What is needed:
Keep only those lines of the records that include the string "conductivity".

Data for this exercise:
Simulation summary

CsCu<sub>3</sub>TiSe<sub>4</sub> (P2<sub>1</sub>/m) by r2SCAN+rVV10 → net magnetization 0.0 μB/atom
Ga<sub>2</sub>GeTe (I-42d) by perturbation theory (r2SCAN) → clamped-ion permittivity ε<sub>∞</sub> used for AMSET transport calculations 13.8
Ca<sub>3</sub>Re<sub>4</sub>Ge<sub>4</sub> (I-43m) by r2SCAN, intrinsic part, bands filled at 300 K → spin Hall conductivity (r2SCAN) -66 ħ/e S/cm, r2SCAN spin Hall conductivity with spin polarization parallel to the spin current 0 ħ/e S/cm
MgMnCr4O8 (F-43m), (100) surface by r2SCAN+U → surface formation energy 1.6 J/m^2
NbO<sub>2</sub>I (Pnma) by r2SCAN+D4 → V/N 20 Å3/atom
ThB<sub>6</sub> (Pm-3m) by r2SCAN → electron-phonon resistivity at 300 K 7 μΩ-cm
Sr<sub>2</sub>GeSe<sub>2</sub>S<sub>2</sub> (Ama2) by Boltzmann equation in r2SCAN → proportion of κ<sub>L</sub> due to wave-like phonon tunnelling at 300 K (Boltzmann equation, r2SCAN) 14.45 %, ratio of κ<sub>L</sub> in the most conductive direction to that in the least conductive at 300 K (Boltzmann transport, r²SCAN) 1.03, r2SCAN BTE phonon thermal conductivity κ<sub>ph</sub> in the direction of poorest heat conduction at 300 K 0.90 W/mK, mean fractional phonon linewidth at T = 300 K from r²SCAN Boltzmann transport calculations 2.82 %, r2SCAN direction-averaged lattice thermal conductivity κ<sub>L</sub> at 300 K 0.918 W/mK
Rh3Sn (P63/mmc) by r2SCAN, harmonic → maximum phonon frequency (r2SCAN) 239 1/cm, lowest r2SCAN vibrational frequency among modes that double the unit cell (negative for an imaginary mode) 61 1/cm, ω<sub>upper</sub>/ω<sub>lower</sub> of the lowest phonon gap (r2SCAN, 1 if none) 1, 1D u<sub>rms</sub>(Sn) at 0 K (r2SCAN) 0.0336 angstrom, average vibrational frequency of Sn (r2SCAN) 143 1/cm, mean force constant of Sn (r2SCAN) 156 N/m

Solution for this task:
Ca<sub>3</sub>Re<sub>4</sub>Ge<sub>4</sub> (I-43m) by r2SCAN, intrinsic part, bands filled at 300 K → spin Hall conductivity (r2SCAN) -66 ħ/e S/cm, r2SCAN spin Hall conductivity with spin polarization parallel to the spin current 0 ħ/e S/cm
Sr<sub>2</sub>GeSe<sub>2</sub>S<sub>2</sub> (Ama2) by Boltzmann equation in r2SCAN → proportion of κ<sub>L</sub> due to wave-like phonon tunnelling at 300 K (Boltzmann equation, r2SCAN) 14.45 %, ratio of κ<sub>L</sub> in the most conductive direction to that in the least conductive at 300 K (Boltzmann transport, r²SCAN) 1.03, r2SCAN BTE phonon thermal conductivity κ<sub>ph</sub> in the direction of poorest heat conduction at 300 K 0.90 W/mK, mean fractional phonon linewidth at T = 300 K from r²SCAN Boltzmann transport calculations 2.82 %, r2SCAN direction-averaged lattice thermal conductivity κ<sub>L</sub> at 300 K 0.918 W/mK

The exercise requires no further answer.